▶ What needs to be done
Reproduce the whole listing, keeping each word unchanged.

━━━━━━━━━━━━━━━━

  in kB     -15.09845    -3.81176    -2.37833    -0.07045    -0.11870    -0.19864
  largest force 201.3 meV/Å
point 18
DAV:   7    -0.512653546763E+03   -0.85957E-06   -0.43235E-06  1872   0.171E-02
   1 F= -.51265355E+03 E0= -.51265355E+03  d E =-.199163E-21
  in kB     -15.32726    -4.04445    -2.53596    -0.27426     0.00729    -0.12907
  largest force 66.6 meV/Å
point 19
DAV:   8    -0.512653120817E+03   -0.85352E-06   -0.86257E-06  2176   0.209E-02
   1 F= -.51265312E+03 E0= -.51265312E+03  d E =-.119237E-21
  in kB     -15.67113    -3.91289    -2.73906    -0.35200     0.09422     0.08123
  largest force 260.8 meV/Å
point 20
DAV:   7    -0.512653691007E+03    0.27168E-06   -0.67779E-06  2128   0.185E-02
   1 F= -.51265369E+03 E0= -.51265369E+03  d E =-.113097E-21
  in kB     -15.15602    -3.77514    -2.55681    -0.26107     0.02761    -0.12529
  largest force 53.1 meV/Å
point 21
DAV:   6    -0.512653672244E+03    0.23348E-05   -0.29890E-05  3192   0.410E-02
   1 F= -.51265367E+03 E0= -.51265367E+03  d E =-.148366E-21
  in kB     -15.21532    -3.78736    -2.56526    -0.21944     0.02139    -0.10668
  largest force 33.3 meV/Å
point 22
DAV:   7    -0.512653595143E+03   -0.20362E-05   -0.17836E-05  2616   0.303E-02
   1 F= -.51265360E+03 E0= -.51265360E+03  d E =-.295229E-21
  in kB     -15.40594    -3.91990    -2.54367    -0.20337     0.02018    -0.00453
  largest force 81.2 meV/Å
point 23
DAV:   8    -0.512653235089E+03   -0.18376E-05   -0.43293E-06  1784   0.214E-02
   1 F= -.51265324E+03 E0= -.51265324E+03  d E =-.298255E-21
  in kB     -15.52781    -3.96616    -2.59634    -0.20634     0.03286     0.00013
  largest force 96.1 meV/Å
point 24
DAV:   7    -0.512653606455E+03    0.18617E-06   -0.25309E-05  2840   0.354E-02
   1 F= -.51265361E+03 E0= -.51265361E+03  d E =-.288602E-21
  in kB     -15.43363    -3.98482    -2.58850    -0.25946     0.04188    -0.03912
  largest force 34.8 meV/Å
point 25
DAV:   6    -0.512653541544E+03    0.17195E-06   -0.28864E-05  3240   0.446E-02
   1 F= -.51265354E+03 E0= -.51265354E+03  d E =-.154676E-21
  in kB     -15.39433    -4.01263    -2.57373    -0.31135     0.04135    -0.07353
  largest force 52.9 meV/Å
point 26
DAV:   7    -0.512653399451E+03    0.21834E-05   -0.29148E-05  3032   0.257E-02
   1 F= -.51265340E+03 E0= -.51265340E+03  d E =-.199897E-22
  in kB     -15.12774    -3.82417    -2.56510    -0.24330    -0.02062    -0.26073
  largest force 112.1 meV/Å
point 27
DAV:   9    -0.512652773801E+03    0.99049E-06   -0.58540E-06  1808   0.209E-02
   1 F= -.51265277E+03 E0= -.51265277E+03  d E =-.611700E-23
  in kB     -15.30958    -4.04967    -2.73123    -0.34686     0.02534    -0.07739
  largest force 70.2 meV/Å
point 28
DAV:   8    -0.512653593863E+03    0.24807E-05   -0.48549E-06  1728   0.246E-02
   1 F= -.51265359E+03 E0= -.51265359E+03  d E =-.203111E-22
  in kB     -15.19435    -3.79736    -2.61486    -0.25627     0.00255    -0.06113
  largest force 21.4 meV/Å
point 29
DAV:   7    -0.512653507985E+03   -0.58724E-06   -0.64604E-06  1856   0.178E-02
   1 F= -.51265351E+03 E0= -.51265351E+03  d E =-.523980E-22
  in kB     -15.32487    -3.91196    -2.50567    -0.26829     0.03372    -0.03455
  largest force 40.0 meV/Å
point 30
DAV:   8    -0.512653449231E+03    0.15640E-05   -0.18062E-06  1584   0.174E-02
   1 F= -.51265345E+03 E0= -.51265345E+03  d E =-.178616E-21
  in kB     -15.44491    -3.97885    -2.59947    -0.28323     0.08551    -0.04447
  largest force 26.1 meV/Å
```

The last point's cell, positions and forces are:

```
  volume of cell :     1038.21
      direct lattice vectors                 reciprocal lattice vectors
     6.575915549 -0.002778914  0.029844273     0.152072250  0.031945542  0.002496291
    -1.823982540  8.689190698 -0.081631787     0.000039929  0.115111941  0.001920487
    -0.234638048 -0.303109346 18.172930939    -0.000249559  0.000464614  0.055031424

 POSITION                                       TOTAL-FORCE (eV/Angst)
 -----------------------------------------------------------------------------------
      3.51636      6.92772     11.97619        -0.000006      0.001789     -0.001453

━━━━━━━━━━━━━━━━

▶ Response box
  in kB     -15.09845    -3.81176    -2.37833    -0.07045    -0.11870    -0.19864
  largest force 201.3 meV/Å
point 18
DAV:   7    -0.512653546763E+03   -0.85957E-06   -0.43235E-06  1872   0.171E-02
   1 F= -.51265355E+03 E0= -.51265355E+03  d E =-.199163E-21
  in kB     -15.32726    -4.04445    -2.53596    -0.27426     0.00729    -0.12907
  largest force 66.6 meV/Å
point 19
DAV:   8    -0.512653120817E+03   -0.85352E-06   -0.86257E-06  2176   0.209E-02
   1 F= -.51265312E+03 E0= -.51265312E+03  d E =-.119237E-21
  in kB     -15.67113    -3.91289    -2.73906    -0.35200     0.09422     0.08123
  largest force 260.8 meV/Å
point 20
DAV:   7    -0.512653691007E+03    0.27168E-06   -0.67779E-06  2128   0.185E-02
   1 F= -.51265369E+03 E0= -.51265369E+03  d E =-.113097E-21
  in kB     -15.15602    -3.77514    -2.55681    -0.26107     0.02761    -0.12529
  largest force 53.1 meV/Å
point 21
DAV:   6    -0.512653672244E+03    0.23348E-05   -0.29890E-05  3192   0.410E-02
   1 F= -.51265367E+03 E0= -.51265367E+03  d E =-.148366E-21
  in kB     -15.21532    -3.78736    -2.56526    -0.21944     0.02139    -0.10668
  largest force 33.3 meV/Å
point 22
DAV:   7    -0.512653595143E+03   -0.20362E-05   -0.17836E-05  2616   0.303E-02
   1 F= -.51265360E+03 E0= -.51265360E+03  d E =-.295229E-21
  in kB     -15.40594    -3.91990    -2.54367    -0.20337     0.02018    -0.00453
  largest force 81.2 meV/Å
point 23
DAV:   8    -0.512653235089E+03   -0.18376E-05   -0.43293E-06  1784   0.214E-02
   1 F= -.51265324E+03 E0= -.51265324E+03  d E =-.298255E-21
  in kB     -15.52781    -3.96616    -2.59634    -0.20634     0.03286     0.00013
  largest force 96.1 meV/Å
point 24
DAV:   7    -0.512653606455E+03    0.18617E-06   -0.25309E-05  2840   0.354E-02
   1 F= -.51265361E+03 E0= -.51265361E+03  d E =-.288602E-21
  in kB     -15.43363    -3.98482    -2.58850    -0.25946     0.04188    -0.03912
  largest force 34.8 meV/Å
point 25
DAV:   6    -0.512653541544E+03    0.17195E-06   -0.28864E-05  3240   0.446E-02
   1 F= -.51265354E+03 E0= -.51265354E+03  d E =-.154676E-21
  in kB     -15.39433    -4.01263    -2.57373    -0.31135     0.04135    -0.07353
  largest force 52.9 meV/Å
point 26
DAV:   7    -0.512653399451E+03    0.21834E-05   -0.29148E-05  3032   0.257E-02
   1 F= -.51265340E+03 E0= -.51265340E+03  d E =-.199897E-22
  in kB     -15.12774    -3.82417    -2.56510    -0.24330    -0.02062    -0.26073
  largest force 112.1 meV/Å
point 27
DAV:   9    -0.512652773801E+03    0.99049E-06   -0.58540E-06  1808   0.209E-02
   1 F= -.51265277E+03 E0= -.51265277E+03  d E =-.611700E-23
  in kB     -15.30958    -4.04967    -2.73123    -0.34686     0.02534    -0.07739
  largest force 70.2 meV/Å
point 28
DAV:   8    -0.512653593863E+03    0.24807E-05   -0.48549E-06  1728   0.246E-02
   1 F= -.51265359E+03 E0= -.51265359E+03  d E =-.203111E-22
  in kB     -15.19435    -3.79736    -2.61486    -0.25627     0.00255    -0.06113
  largest force 21.4 meV/Å
point 29
DAV:   7    -0.512653507985E+03   -0.58724E-06   -0.64604E-06  1856   0.178E-02
   1 F= -.51265351E+03 E0= -.51265351E+03  d E =-.523980E-22
  in kB     -15.32487    -3.91196    -2.50567    -0.26829     0.03372    -0.03455
  largest force 40.0 meV/Å
point 30
DAV:   8    -0.512653449231E+03    0.15640E-05   -0.18062E-06  1584   0.174E-02
   1 F= -.51265345E+03 E0= -.51265345E+03  d E =-.178616E-21
  in kB     -15.44491    -3.97885    -2.59947    -0.28323     0.08551    -0.04447
  largest force 26.1 meV/Å
```

The last point's cell, positions and forces are:

```
  volume of cell :     1038.21
      direct lattice vectors                 reciprocal lattice vectors
     6.575915549 -0.002778914  0.029844273     0.152072250  0.031945542  0.002496291
    -1.823982540  8.689190698 -0.081631787     0.000039929  0.115111941  0.001920487
    -0.234638048 -0.303109346 18.172930939    -0.000249559  0.000464614  0.055031424

 POSITION                                       TOTAL-FORCE (eV/Angst)
 -----------------------------------------------------------------------------------
      3.51636      6.92772     11.97619        -0.000006      0.001789     -0.001453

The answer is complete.